◆ **Task goal**
Reproduce word for word the lines between those holding "ETS − EIS, with" and "variation -5.101 %", inclusive, and nothing else from the data below.

◆ **Supplied data**
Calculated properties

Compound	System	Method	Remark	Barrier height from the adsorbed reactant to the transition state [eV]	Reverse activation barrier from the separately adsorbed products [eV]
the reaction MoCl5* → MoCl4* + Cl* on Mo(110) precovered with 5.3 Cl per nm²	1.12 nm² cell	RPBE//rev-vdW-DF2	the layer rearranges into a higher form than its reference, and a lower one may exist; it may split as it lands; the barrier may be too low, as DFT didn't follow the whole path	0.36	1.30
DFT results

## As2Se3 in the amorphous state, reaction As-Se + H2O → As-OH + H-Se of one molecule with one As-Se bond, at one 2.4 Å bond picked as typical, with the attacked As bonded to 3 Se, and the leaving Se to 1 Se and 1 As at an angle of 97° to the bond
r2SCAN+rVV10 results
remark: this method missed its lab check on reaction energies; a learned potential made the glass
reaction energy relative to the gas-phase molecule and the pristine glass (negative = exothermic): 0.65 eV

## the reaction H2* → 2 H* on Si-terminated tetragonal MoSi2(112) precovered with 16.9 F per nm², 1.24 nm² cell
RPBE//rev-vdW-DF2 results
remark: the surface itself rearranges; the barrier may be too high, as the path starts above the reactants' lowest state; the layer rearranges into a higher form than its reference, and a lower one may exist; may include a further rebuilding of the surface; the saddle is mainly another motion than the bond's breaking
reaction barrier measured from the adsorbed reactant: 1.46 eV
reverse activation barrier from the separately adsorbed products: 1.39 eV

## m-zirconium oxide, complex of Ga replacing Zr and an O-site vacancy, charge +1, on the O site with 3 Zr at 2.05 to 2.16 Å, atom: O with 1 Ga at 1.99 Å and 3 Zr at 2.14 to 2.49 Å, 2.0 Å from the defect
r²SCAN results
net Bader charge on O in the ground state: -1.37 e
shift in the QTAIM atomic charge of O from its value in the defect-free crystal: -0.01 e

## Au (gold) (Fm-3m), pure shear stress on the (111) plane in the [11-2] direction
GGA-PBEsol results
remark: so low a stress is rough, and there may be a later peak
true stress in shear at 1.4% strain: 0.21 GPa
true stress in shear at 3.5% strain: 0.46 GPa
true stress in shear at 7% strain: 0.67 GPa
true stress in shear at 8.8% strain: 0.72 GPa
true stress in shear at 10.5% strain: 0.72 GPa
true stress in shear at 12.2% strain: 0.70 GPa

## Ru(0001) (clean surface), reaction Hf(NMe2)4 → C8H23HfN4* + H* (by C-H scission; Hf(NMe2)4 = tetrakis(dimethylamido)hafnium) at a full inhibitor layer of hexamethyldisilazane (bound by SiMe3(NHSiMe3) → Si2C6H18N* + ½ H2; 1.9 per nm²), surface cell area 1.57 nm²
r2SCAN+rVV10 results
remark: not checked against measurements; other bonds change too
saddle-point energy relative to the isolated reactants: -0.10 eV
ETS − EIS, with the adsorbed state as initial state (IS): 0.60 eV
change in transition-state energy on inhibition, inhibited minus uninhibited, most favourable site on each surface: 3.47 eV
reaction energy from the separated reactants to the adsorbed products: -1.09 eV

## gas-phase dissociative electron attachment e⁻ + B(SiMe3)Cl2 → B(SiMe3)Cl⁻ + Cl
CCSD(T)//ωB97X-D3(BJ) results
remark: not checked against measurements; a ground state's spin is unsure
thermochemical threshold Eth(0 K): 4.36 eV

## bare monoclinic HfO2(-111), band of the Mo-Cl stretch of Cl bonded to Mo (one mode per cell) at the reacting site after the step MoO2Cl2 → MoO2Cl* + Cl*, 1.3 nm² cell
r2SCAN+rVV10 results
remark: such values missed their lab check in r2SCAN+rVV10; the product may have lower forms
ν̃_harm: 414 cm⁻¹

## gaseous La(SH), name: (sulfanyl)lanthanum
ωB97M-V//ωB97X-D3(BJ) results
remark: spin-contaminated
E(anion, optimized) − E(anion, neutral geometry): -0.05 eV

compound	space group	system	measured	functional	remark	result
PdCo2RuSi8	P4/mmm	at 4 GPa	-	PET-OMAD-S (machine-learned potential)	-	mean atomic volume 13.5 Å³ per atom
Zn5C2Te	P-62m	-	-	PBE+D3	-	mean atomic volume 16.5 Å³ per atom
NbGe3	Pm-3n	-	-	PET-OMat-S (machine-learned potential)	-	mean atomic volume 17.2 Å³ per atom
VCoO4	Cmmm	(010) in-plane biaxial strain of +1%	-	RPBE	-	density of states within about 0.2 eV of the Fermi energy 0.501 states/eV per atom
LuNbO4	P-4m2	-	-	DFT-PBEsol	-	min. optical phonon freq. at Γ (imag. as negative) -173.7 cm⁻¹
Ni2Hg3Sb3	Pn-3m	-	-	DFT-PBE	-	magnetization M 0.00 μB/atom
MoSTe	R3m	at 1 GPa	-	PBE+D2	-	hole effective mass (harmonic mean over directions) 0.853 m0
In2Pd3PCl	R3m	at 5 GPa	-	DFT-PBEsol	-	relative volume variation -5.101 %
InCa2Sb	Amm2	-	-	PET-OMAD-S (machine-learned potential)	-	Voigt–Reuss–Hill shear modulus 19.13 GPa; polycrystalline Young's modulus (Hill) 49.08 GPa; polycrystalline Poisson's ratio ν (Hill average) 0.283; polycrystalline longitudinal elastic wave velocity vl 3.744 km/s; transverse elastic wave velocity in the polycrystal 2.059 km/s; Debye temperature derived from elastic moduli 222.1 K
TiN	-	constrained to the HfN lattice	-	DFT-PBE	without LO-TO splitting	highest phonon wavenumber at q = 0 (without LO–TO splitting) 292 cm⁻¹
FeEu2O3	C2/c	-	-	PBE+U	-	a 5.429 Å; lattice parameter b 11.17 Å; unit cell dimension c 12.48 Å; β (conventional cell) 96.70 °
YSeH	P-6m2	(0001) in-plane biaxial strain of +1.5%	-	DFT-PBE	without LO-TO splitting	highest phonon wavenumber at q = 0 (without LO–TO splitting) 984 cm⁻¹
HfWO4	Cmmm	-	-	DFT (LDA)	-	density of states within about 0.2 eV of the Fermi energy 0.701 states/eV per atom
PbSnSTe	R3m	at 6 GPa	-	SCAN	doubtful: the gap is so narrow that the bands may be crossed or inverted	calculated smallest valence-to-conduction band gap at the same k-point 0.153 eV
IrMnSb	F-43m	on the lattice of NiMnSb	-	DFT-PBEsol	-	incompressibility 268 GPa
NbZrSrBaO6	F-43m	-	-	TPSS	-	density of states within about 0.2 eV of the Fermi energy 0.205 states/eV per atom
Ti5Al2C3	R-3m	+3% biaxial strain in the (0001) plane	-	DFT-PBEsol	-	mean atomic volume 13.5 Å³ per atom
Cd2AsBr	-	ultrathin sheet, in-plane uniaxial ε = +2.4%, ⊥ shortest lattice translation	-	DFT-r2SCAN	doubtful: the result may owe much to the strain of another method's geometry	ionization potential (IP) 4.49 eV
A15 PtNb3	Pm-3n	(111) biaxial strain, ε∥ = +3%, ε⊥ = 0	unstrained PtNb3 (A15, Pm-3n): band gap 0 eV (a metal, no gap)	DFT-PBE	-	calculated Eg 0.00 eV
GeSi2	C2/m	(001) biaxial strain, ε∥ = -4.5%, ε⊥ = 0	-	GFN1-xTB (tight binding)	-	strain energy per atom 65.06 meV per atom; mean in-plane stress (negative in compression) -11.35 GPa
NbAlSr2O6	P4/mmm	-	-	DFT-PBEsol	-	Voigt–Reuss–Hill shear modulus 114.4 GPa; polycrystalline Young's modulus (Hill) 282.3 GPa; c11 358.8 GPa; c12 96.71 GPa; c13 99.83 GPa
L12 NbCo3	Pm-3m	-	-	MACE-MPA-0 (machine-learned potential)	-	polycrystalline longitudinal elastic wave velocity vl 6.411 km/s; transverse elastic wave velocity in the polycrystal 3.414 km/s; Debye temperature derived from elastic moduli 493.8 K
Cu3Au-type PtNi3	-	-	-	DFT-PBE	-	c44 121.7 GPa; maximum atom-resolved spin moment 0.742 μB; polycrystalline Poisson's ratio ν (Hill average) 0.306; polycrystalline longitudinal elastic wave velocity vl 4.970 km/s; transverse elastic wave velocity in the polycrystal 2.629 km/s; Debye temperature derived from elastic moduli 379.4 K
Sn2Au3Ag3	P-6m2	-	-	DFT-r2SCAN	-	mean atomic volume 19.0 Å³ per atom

◆ **Response to the task**
ETS − EIS, with the adsorbed state as initial state (IS): 0.60 eV
change in transition-state energy on inhibition, inhibited minus uninhibited, most favourable site on each surface: 3.47 eV
reaction energy from the separated reactants to the adsorbed products: -1.09 eV

## gas-phase dissociative electron attachment e⁻ + B(SiMe3)Cl2 → B(SiMe3)Cl⁻ + Cl
CCSD(T)//ωB97X-D3(BJ) results
remark: not checked against measurements; a ground state's spin is unsure
thermochemical threshold Eth(0 K): 4.36 eV

## bare monoclinic HfO2(-111), band of the Mo-Cl stretch of Cl bonded to Mo (one mode per cell) at the reacting site after the step MoO2Cl2 → MoO2Cl* + Cl*, 1.3 nm² cell
r2SCAN+rVV10 results
remark: such values missed their lab check in r2SCAN+rVV10; the product may have lower forms
ν̃_harm: 414 cm⁻¹

## gaseous La(SH), name: (sulfanyl)lanthanum
ωB97M-V//ωB97X-D3(BJ) results
remark: spin-contaminated
E(anion, optimized) − E(anion, neutral geometry): -0.05 eV

compound	space group	system	measured	functional	remark	result
PdCo2RuSi8	P4/mmm	at 4 GPa	-	PET-OMAD-S (machine-learned potential)	-	mean atomic volume 13.5 Å³ per atom
Zn5C2Te	P-62m	-	-	PBE+D3	-	mean atomic volume 16.5 Å³ per atom
NbGe3	Pm-3n	-	-	PET-OMat-S (machine-learned potential)	-	mean atomic volume 17.2 Å³ per atom
VCoO4	Cmmm	(010) in-plane biaxial strain of +1%	-	RPBE	-	density of states within about 0.2 eV of the Fermi energy 0.501 states/eV per atom
LuNbO4	P-4m2	-	-	DFT-PBEsol	-	min. optical phonon freq. at Γ (imag. as negative) -173.7 cm⁻¹
Ni2Hg3Sb3	Pn-3m	-	-	DFT-PBE	-	magnetization M 0.00 μB/atom
MoSTe	R3m	at 1 GPa	-	PBE+D2	-	hole effective mass (harmonic mean over directions) 0.853 m0
In2Pd3PCl	R3m	at 5 GPa	-	DFT-PBEsol	-	relative volume variation -5.101 %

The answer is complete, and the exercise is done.